## WORK TASK:
From the records below, output exactly the lines running from the line containing "We ran surrogate r2SCAN+rVV10 on Cu(111)" through the line containing "When Fm-3m Co2FeAl(100)", and no others.

── DATASET RECORDS

Machine-learning estimates, not calculations

When Pnma NiSi(011) on Fm-3m Ni(111) is calculated with surrogate r2SCAN+rVV10, the work of separation per unit area is 3.8 J/m^2.
We ran surrogate r2SCAN+rVV10 on P-1 Bi4O7(010) covered by I4_1md NbP(103) (remark: this method failed a lab check: work of separation) and found that its work of separation per unit area is 0.6 J/m^2.
We ran surrogate r2SCAN+rVV10 on I4/mmm In(001) on Fd-3m LaNi2(111) and found that its work of separation per unit area is 2.2 J/m^2.
When P4_2/mnm CrO2(100) covered by Im-3m Fe(100) is calculated with surrogate r2SCAN+rVV10, the work of separation per unit area is 2.1 J/m^2.
When Pm-3m TmAu(100) covered by C2/m TaSb2(001) is calculated with surrogate r2SCAN+rVV10, the work of separation per unit area is 2.8 J/m^2.
We ran surrogate r2SCAN+rVV10 on Sn(100) on B-ended MgB2(10−14) (aluminium diboride structure) (remark: this method has passed no lab check, and failed one on pairs that react) and found that its interface separation energy is 1.3 J/m^2.
When P2_1/m V2O5(001) covered by P6_3/mmc Re(0001) is calculated with surrogate r2SCAN+rVV10 (remark: this method failed a lab check: work of separation), the work of separation per unit area is 1.7 J/m^2.
When P-3m1 Tm2O2S(0001) covered by R-3m PtCoO2(0001) is calculated with surrogate r2SCAN+rVV10 (remark: this method failed a lab check: work of separation), the work of separation per unit area is 2.7 J/m^2.
When I4/mmm Ba4As2O(001) covered by Pca2_1 HfO2(100) is calculated with surrogate r2SCAN+rVV10, the work of separation per unit area is 1.1 J/m^2.
When Fm-3m Li2S(110) covered by Cmc2_1 HfGeTe4(010) is calculated with surrogate r2SCAN+rVV10, the work of separation per unit area is 0.3 J/m^2.
We ran surrogate r2SCAN+rVV10 on Fd-3m Ti2C(110) covered by Pm-3m FeCo(110) and found that its work of separation per unit area is 3.5 J/m^2.
We ran surrogate r2SCAN+rVV10 on Fd-3m Fe3O4(110) covered by P6_3/mmc Zr3Al3C5(0001) and found that its work of separation per unit area is 2.5 J/m^2.
When F-43m GaSb(110) covered by R-3 Ba2BiSbO6(0001) is calculated with surrogate r2SCAN+rVV10, the work of separation per unit area is 0.5 J/m^2.
When C2/m In2Si2O7(110) covered by Cmcm TaB(010) is calculated with surrogate r2SCAN+rVV10 (remark: this method failed a lab check: work of separation), the work of separation per unit area is 3.4 J/m^2.
We ran surrogate r2SCAN+rVV10 on F-43m ZnTe(111)B covered by Im-3m Cs(111) (remark: this method failed a lab check: work of separation) and found that its work of separation per unit area is 0.9 J/m^2.
We ran surrogate r2SCAN+rVV10 on P6_3/mmc Os(10-10) covered by P6/mmm LaGa2(0001) and found that its work of separation per unit area is 3.6 J/m^2.
When Pm-3n Mo3Si(110) covered by C2/c Cu6Sn5(100) is calculated with surrogate r2SCAN+rVV10, the work of separation per unit area is 3.8 J/m^2.
We ran surrogate r2SCAN+rVV10 on Fm-3m HfO2(110) covered by Pnnm Zr2Se(100) (remark: this method failed a lab check: work of separation) and found that its work of separation per unit area is 1.5 J/m^2.
We ran surrogate r2SCAN+rVV10 on Cu(111) bonded to TaN-ended Ta2N(10−11) (remark: this method has passed no lab check, and failed one on pairs that react) and found that its interface separation energy is 2.6 J/m^2.
When Fm-3m Co2FeAl(100) on Fm-3m NaCl(110) is calculated with surrogate r2SCAN+rVV10 (remark: this method failed a lab check: work of separation), the work of separation per unit area is 0.8 J/m^2.
We ran surrogate r2SCAN+rVV10 on Fm-3m KH(100) covered by P6_3mc MoN(10-10) (remark: this method failed a lab check: work of separation) and found that its work of separation per unit area is 1 J/m^2.
We ran surrogate r2SCAN+rVV10 on Fd-3m ZrW2(111) covered by P6_3/mmc Os(0001) and found that its work of separation per unit area is 6.3 J/m^2.
When I4/mmm HfH2(101) on Fm-3m Ba2MgWO6(100) is calculated with surrogate r2SCAN+rVV10 (remark: this method failed a lab check: work of separation), the work of separation per unit area is 2 J/m^2.
We ran surrogate r2SCAN+rVV10 on Pm-3m TmAu(100) on P6/mmm NdGa2(0001) and found that its work of separation per unit area is 2.8 J/m^2.
We ran surrogate r2SCAN+rVV10 on I41/amd YSi2(101) on F-43m ScPdSb(110) (remark: this method failed a lab check: work of separation) and found that its work of separation per unit area is 1.9 J/m^2.
We ran surrogate r2SCAN+rVV10 on F-43m GaP(100) covered by Pm-3m YZn(100) (remark: this method failed a lab check: work of separation) and found that its work of separation per unit area is 3.4 J/m^2.
We ran surrogate r2SCAN+rVV10 on P-6m2 GaSe(0001) covered by Cmc2_1 Rb2S3(110) and found that its work of separation per unit area is 0.2 J/m^2.
When I4/mmm In(110) on P63/mmc MnBi(10-10) is calculated with surrogate r2SCAN+rVV10, the work of separation per unit area is 1.1 J/m^2.
We ran surrogate r2SCAN+rVV10 on P6_3/mmc CuScO2(10-10) covered by Im-3m V(110) (remark: this method failed a lab check: work of separation) and found that its work of separation per unit area is 3.1 J/m^2.
When Fm-3m NdS(100) covered by Pnnm Pd2B(010) is calculated with surrogate r2SCAN+rVV10, the work of separation per unit area is 1.7 J/m^2.
We ran surrogate r2SCAN+rVV10 on Na(110) bonded to YSi(111) (remark: this method has passed no lab check, and failed one on pairs that react) and found that its interface separation energy is 0.8 J/m^2.
We ran surrogate r2SCAN+rVV10 on P6_3mc InN(10-10) covered by P6/mmm YSi2(10-10) (remark: this method failed a lab check: work of separation) and found that its work of separation per unit area is 1.9 J/m^2.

────

## RESULT:
We ran surrogate r2SCAN+rVV10 on Cu(111) bonded to TaN-ended Ta2N(10−11) (remark: this method has passed no lab check, and failed one on pairs that react) and found that its interface separation energy is 2.6 J/m^2.
When Fm-3m Co2FeAl(100) on Fm-3m NaCl(110) is calculated with surrogate r2SCAN+rVV10 (remark: this method failed a lab check: work of separation), the work of separation per unit area is 0.8 J/m^2.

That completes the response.